__ASSIGNED TASK__:
Give back the lines of the records exactly, starting at the first and ending at the one with "We ran DFT (PBE)".
Content starts
Computed values

We ran DFT (PBE) on the (010) surface of Zr3WRu2Si3 (Amm2) (5.9 Å film) (remark: doubtful: it includes the strain energy of another functional's geometry) and found that its γ_surf is 2.5 J/m².
When a (11-20) slab of ZrWN2 (No. 187) (3.6 Å film) is calculated with SevenNet-l3i5 (machine-learned potential) (remark: doubtful), the γ_surf is 0.8 J/m².
We ran r2SCAN meta-GGA on a (101) slab of tetragonal titanium hydride (5.1 Å film) (remark: doubtful: it includes the strain energy of another functional's geometry) and found that its γ_surf is 1.4 J/m².
When a (11-20) slab of Al2PSb (No. 156) (6.1 Å film) is calculated with PET-OMat-S (machine-learned potential), the γ_surf is 0.5 J/m².
We ran MS2 on the (0001) surface of MnCo2 (P-3m1) (17.9 Å film) (remark: doubtful: it includes the strain energy of another functional's geometry) and found that its γ_surf is 2.6 J/m².
When a (110) slab of zinc-blende tantalum carbide (5.0 Å film) is calculated with r2SCAN meta-GGA (remark: doubtful: it includes the strain energy of another functional's geometry), the γ_surf is 2.4 J/m². In the lab, TaC (phase not stated) shows a mean surface energy of 1.29 J/m² (1373 K).
We ran revPBE on a (001) slab of bunsenite (nickel oxide) (8.4 Å film) (remark: not the ground state; doubtful: it includes the strain energy of another functional's geometry) and found that its γ_surf is 0.4 J/m².
We ran PET-OMAD-S (machine-learned potential) on a (11-20) slab of AlBAs2 (No. 160) (16.4 Å film) and found that its γ_surf is 0.5 J/m².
Content ends
__PROBLEM SOLUTION__:
Computed values

We ran DFT (PBE) on the (010) surface of Zr3WRu2Si3 (Amm2) (5.9 Å film) (remark: doubtful: it includes the strain energy of another functional's geometry) and found that its γ_surf is 2.5 J/m².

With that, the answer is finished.